Task details: Which of the lines in the records below hold the string "separation"? Copy every one of them.

Material to process:
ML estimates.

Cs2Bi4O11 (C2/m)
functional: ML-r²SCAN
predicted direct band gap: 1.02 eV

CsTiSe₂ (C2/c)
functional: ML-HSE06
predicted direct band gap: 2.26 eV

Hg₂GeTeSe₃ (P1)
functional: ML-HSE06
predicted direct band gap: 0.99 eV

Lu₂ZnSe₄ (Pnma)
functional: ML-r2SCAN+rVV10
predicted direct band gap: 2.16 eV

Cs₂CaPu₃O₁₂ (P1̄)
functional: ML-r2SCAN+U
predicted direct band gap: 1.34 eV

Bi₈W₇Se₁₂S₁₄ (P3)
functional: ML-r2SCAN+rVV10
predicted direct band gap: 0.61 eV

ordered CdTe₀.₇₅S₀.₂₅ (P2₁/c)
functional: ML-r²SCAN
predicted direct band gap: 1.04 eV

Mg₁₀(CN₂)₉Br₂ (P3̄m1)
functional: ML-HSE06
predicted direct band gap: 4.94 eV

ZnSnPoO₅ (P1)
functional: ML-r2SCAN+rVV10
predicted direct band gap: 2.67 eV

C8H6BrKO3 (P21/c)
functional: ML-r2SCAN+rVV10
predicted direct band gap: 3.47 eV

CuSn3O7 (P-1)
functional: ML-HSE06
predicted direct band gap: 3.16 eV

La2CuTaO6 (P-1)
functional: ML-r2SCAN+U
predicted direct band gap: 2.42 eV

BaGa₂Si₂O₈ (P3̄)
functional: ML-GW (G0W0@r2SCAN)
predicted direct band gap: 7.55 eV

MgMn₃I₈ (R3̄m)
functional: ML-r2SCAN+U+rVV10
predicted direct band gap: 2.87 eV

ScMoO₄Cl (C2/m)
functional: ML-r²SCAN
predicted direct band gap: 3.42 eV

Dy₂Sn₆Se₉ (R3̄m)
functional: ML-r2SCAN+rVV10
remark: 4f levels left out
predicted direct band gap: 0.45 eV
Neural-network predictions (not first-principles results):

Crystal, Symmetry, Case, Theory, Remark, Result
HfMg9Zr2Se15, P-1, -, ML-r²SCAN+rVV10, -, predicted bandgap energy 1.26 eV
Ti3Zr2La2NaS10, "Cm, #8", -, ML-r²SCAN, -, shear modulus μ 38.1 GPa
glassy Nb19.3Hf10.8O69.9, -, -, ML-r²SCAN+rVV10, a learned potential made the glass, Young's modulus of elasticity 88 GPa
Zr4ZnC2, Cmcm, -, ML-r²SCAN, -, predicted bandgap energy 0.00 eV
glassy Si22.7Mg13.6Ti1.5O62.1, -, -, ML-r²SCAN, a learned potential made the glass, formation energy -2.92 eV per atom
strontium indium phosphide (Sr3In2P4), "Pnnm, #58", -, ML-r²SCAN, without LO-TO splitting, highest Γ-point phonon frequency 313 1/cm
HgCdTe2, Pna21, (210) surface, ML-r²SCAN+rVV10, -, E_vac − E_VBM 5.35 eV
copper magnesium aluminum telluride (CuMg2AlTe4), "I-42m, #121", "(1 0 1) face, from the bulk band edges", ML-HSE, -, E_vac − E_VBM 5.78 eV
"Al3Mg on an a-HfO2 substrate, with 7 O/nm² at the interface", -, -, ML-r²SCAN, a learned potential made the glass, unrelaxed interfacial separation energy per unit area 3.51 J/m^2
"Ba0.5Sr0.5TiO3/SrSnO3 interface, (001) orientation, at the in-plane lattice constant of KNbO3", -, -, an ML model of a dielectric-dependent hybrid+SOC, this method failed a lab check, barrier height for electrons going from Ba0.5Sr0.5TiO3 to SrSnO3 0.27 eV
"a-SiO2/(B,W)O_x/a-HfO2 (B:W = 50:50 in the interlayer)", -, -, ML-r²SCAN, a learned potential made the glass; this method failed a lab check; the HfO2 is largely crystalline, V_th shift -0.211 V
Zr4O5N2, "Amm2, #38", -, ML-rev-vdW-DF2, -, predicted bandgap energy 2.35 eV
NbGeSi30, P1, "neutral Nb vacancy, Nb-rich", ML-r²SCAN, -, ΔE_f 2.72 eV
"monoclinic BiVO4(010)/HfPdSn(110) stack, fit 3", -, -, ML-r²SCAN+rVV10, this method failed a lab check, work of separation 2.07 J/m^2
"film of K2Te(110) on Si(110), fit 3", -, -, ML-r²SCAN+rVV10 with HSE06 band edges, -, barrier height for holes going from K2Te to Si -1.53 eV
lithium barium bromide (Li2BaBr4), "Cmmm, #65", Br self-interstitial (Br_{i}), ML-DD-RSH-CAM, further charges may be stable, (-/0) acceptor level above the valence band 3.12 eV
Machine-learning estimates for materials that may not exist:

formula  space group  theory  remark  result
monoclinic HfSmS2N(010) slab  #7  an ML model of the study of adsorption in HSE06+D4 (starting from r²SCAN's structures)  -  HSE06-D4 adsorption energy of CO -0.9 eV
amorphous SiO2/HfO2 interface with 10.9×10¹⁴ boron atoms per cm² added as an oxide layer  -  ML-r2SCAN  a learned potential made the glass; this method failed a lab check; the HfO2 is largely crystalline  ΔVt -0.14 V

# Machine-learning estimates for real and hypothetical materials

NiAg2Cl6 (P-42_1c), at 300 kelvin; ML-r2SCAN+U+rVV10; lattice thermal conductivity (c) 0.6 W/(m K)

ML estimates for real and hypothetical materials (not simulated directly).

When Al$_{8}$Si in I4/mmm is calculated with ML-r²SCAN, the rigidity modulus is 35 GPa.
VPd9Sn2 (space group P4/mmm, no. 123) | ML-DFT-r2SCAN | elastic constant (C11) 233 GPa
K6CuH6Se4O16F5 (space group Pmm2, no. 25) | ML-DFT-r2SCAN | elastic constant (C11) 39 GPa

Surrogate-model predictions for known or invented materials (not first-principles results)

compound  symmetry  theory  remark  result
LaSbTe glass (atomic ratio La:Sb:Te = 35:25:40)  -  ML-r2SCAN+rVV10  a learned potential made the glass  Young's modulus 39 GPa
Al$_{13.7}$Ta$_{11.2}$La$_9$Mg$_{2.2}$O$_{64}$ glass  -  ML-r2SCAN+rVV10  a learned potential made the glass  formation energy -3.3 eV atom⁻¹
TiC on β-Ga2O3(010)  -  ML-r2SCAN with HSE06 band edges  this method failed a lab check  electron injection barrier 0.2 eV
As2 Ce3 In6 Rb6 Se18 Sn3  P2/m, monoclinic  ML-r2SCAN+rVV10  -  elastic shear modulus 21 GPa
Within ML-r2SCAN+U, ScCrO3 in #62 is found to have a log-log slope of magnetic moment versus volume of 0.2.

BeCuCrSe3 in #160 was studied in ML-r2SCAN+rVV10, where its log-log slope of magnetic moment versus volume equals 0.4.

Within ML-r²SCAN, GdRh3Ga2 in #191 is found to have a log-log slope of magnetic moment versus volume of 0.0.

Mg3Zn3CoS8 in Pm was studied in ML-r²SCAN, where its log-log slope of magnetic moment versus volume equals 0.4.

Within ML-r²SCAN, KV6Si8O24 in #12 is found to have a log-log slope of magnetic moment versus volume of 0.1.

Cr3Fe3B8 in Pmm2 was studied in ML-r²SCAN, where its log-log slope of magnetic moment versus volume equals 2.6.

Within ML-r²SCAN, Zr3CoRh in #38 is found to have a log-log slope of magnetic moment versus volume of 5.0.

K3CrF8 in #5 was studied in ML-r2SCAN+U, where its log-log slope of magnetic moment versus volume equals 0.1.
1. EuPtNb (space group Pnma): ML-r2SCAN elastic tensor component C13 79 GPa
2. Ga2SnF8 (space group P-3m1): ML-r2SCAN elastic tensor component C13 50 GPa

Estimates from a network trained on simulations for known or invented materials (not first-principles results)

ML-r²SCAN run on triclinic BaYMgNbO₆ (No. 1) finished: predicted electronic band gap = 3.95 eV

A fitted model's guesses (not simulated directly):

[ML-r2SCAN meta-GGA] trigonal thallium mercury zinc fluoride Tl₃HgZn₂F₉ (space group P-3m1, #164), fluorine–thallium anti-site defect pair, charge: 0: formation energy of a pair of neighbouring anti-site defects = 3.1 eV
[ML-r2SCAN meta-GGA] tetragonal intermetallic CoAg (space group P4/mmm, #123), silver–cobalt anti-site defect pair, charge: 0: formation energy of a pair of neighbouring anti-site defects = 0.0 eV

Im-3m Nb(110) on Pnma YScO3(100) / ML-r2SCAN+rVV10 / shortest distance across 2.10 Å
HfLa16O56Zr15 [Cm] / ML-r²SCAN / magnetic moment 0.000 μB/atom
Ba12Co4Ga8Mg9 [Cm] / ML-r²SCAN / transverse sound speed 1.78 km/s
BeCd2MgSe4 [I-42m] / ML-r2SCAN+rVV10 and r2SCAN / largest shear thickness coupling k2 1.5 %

Task solution:
"Al3Mg on an a-HfO2 substrate, with 7 O/nm² at the interface", -, -, ML-r²SCAN, a learned potential made the glass, unrelaxed interfacial separation energy per unit area 3.51 J/m^2
"monoclinic BiVO4(010)/HfPdSn(110) stack, fit 3", -, -, ML-r²SCAN+rVV10, this method failed a lab check, work of separation 2.07 J/m^2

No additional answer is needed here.